> **EXERCISE**:
If a line in the entries below holds the string "lowest", copy it.

> **SUPPLIED RECORDS**:
| Formula | Symmetry | System | Method | Remark | Result |
|---|---|---|---|---|---|
| solute Mg at the Σ11 (332) [1-10] symmetric tilt boundary of a bcc Mo bicrystal | - | Mo-site substitution, solute areal density 1.07 nm⁻² | r2SCAN + Landauer transport | this method missed its lab check on pure metals' clean boundaries; may not be converged | solute-induced increase in specific grain boundary resistance 0 fΩ m²; areal resistance 0.914 fΩ m²; mean electron reflection probability 52.4 %; area-normalized Landauer conductance 0.5731 ×10¹⁵ S/m² |
| clean W(110) | - | reaction SiH2(NEt2)2 → SiH(NEt2)2* + H* (SiH2(NEt2)2 = bis(diethylamino)silane) at a full inhibitor layer of butanethiol (bound by BuSH → C4H9* + S* + ½ H2; 2.7 per nm²), 1.48 nm² surface unit cell | rev-vdW-DF2//r2SCAN+rVV10 | not checked against measurements; the inhibitors move aside, over an unknown barrier | final-state energy with products adsorbed, relative to reactants at infinite separation -0.74 eV |
| gold | No. 225 | shear displacement of 1/6[11-2] across the (111) slip plane, 2% biaxial compressive strain in the plane | PBEsol on r2SCAN geometries | not checked against measurements | γ_us (normal relaxation only) 46.3 mJ/m²; γ-surface energy at the full slip vector, atoms relaxed only perpendicular to the slip plane 5.0 mJ/m² |
| (110) face of silicon in which every outermost atom carries one hydrogen atom | - | reaction Si-H* + SiMe3(NMe2) → Si-SiMe3* + HNMe2 (SiMe3(NMe2) = (dimethylamino)trimethylsilane), 1.25 nm² surface unit cell | ωB97M-V//r2SCAN+rVV10 with a CCSD(T) cluster correction | r2SCAN+rVV10 missed its lab check on barriers; a higher saddle may lie on the way; the saddle covers only part of the step | transition-state energy relative to the separated reactants 1.21 eV |
| amorphous InGaZnO4 cooled from the melt at 270 K/ps | - | O atom (bonded to 2 Ga and 1 Zn; 2.21 Å from the defect) at interstitial H (charge +1; as a hydroxyl; nearest metals Zn at 2.5 Å, Zn at 2.5 Å, In at 2.7 Å, Ga at 3.0 Å and Ga at 3.0 Å) | r2SCAN | such values missed their lab check; a learned potential made the glass | C_Q (e²qQ/h) of ¹⁷O -3.88 MHz; quadrupole asymmetry parameter η 0.79 |
| Cu3Au-type Pt3Zn | - | - | RPBE//rev-vdW-DF2 | not checked against measurements | ΔE_f -0.32 eV atom⁻¹ |
| amorphous indium gallium zinc oxide with an atomic ratio of In:Ga:Zn = 2:3:1 | - | O atom (bonded to 2 In and 1 Ga; 3.97 Å from the defect) at interstitial H (charge -1; as a hydroxyl; nearest metals Zn at 2.5 Å, Ga at 2.6 Å, In at 2.8 Å, In at 2.9 Å and In at 3.0 Å) | LAK on r2SCAN geometries | such values missed their lab check; a learned potential made the glass; metals trap two of the electrons, and in HSE06 such forms are almost never as stable as charge +1; includes a lasting rearrangement of the glass; the sign means little, as η is near 1 | C_Q (e²qQ/h) of ¹⁷O -3.54 MHz |
| the reaction RhF6* + AlI2* → RhF5* + AlFI2* on Al/Rh-terminated RhAl(110) | - | - | optB88-vdW//rev-vdW-DF2 | this method puts whole depositions too far uphill; a pose with a barely broken bond is lower; a bond is so stretched that an adsorbate may be little more than its pieces | reaction energy relative to isolated adsorbed species, without coadsorbate interactions -4.61 eV |
| NiCl2 + SiH4 → Ni(SiH3)Cl + HCl (silylation, gas phase) | - | - | CCSD(T)//ωB97X-D3(BJ) | not checked against measurements; the saddle lies below the separated products; a large T1 diagnostic; its basis overbinds saddles with such heavy atoms, so the barrier is probably too low | TS enthalpy relative to isolated reactants (triplet surface, T = 298 K) 115.4 kJ mol⁻¹ |
| an isolated pair of neutral I and Hg atoms | - | lowest electronic state found, relative to the separate atoms | scalar-relativistic MP2 | not checked against measurements | interaction energy at a separation of 0.45 Å 6327.6 eV; interaction energy at a separation of 0.5 Å 4597.6 eV; interaction energy at a separation of 0.6 Å 2591.6 eV; interaction energy at a separation of 0.7 Å 1507.7 eV; interaction energy at a separation of 0.8 Å 914.9 eV; interaction energy at a separation of 0.9 Å 577.3 eV |
| Ge4Se3S | No. 2 | As at the Ge position (As_{Ge}), at the 2i position of the ordered alloy, a site surrounded by 1 S and 2 Se atoms at 2.53 Å on average | r2SCAN+rVV10 with HSE06 band edges | this method missed its lab check | transition level (-/+) above E_v 0.88 eV; transition level (-/+) below E_c 0.58 eV |
| Ir(111), with a quarter layer of O in fcc hollows (2×2) | - | C atom (bonded to O and 2 C) of intact adsorbed acetylacetone (enol), coverage 0.98 per nm² | RPBE ΔSCF on r2SCAN+rVV10 geometries | its lab check passed, but had no case like this; a bond of the surface opens | E_B(C 1s) (E_F = 0, calibrated to one experimental line) 285.57 eV |
| gaseous CFCl3 | - | name: trichlorofluoromethane | binary-encounter-Bethe (BEB) theory on Hartree-Fock orbitals with an ωB97M-V threshold | not checked against measurements | total electron-impact ionization cross section at 12 eV 0.0330 Å²; total electron-impact ionization cross section at 15 eV 0.837 Å²; total electron-impact ionization cross section at 20 eV 3.12 Å²; total electron-impact ionization cross section at 30 eV 6.69 Å²; total electron-impact ionization cross section at 50 eV 9.98 Å²; total electron-impact ionization cross section at 70 eV 10.9 Å² |
| V_O in a-In-Ga-Zn-O (In:Ga:Zn = 1:3:2) | - | independent structural model 6 with 168 atoms | HSE06 + transition-state theory with r2SCAN prefactors | a learned potential made the glass; not checked against measurements | log10 of the defect diffusion coefficient in cm²/s at 100 °C, with the Fermi level at the CBM and trapping at charge 0 -28.4; log10 of the defect diffusion coefficient in cm²/s at 200 °C, with the Fermi level at the CBM and trapping at charge 0 -22.9; log10 of the defect diffusion coefficient in cm²/s at 300 °C, with the Fermi level at the CBM and trapping at charge 0 -19.3; log10 of the defect diffusion coefficient in cm²/s at 400 °C, with the Fermi level at the CBM and trapping at charge 0 -16.8 |
| gas-phase dissociative ionization e⁻ + TiCpMe → TiMe⁺ + Cp + 2 e⁻ | - | - | ωB97M-V//ωB97X-D3(BJ) | not checked against measurements; unsure, as CCSD(T) disagrees | thermodynamic threshold (T = 0 K) 10.59 eV |
| isolated neutral Si–Ga diatomic system | - | state: lowest found, energy reference: free atoms | scalar-relativistic MP2 | not checked against measurements | interaction energy at a separation of 0.5 Å 854.1 eV; interaction energy at a separation of 0.7 Å 283.6 eV; interaction energy at a separation of 0.8 Å 165.4 eV; interaction energy at a separation of 0.9 Å 101.0 eV; interaction energy at a separation of 1 Å 64.50 eV; interaction energy at a separation of 1.1 Å 42.27 eV |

Calculated properties

Crystal & Space group & Method & Result \\
\hline
RbCsBrCl & F$\bar{4}$3m & r2SCAN+rVV10 & density of states effective mass for electrons 0.34 mₑ; electron effective density of states (Nc) at 300 K 5e+18 per cm³; energy difference between the first and second conduction bands 0.42 eV; effective mass of a hole (m*$_h$) 2.4 mₑ; m$_{dh}$* 8.5 mₑ; 300 K effective density of valence-band states N$_V$ 6.2e+20 per cm³ \\
MnCs$_2$Te$_2$ & Ibam & r2SCAN + spin-orbit coupling & magnetocrystalline anisotropy K 0.045 MJ/m³; MCA energy 0.060 meV per magnetic atom \\
YOI & P4/nmm & r2SCAN + spin-orbit coupling & spin splitting ΔE$_{VB}$ 0.00 meV; spin-splitting coefficient α$_{VB}$ 0.00 eV Å; conduction-band spin splitting 0.00 meV; linear spin-splitting coefficient of the conduction band 0.00 eV Å \\
NaTaS2 & P63/mmc & r²SCAN & absolute value of the nuclear quadrupole coupling constant of tantalum 590 MHz; highest NQR transition frequency for Ta 126 MHz; EFG tensor eigenvalue V$_{zz}$ for S -1.07 ×10²¹ V/m²; EFG asymmetry parameter η at the S site 0.00; absolute value of the nuclear quadrupole coupling constant of sulfur 1.80 MHz; highest NQR transition frequency for S 0.899 MHz \\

> **RESULT OF THIS TASK**:
| an isolated pair of neutral I and Hg atoms | - | lowest electronic state found, relative to the separate atoms | scalar-relativistic MP2 | not checked against measurements | interaction energy at a separation of 0.45 Å 6327.6 eV; interaction energy at a separation of 0.5 Å 4597.6 eV; interaction energy at a separation of 0.6 Å 2591.6 eV; interaction energy at a separation of 0.7 Å 1507.7 eV; interaction energy at a separation of 0.8 Å 914.9 eV; interaction energy at a separation of 0.9 Å 577.3 eV |
| isolated neutral Si–Ga diatomic system | - | state: lowest found, energy reference: free atoms | scalar-relativistic MP2 | not checked against measurements | interaction energy at a separation of 0.5 Å 854.1 eV; interaction energy at a separation of 0.7 Å 283.6 eV; interaction energy at a separation of 0.8 Å 165.4 eV; interaction energy at a separation of 0.9 Å 101.0 eV; interaction energy at a separation of 1 Å 64.50 eV; interaction energy at a separation of 1.1 Å 42.27 eV |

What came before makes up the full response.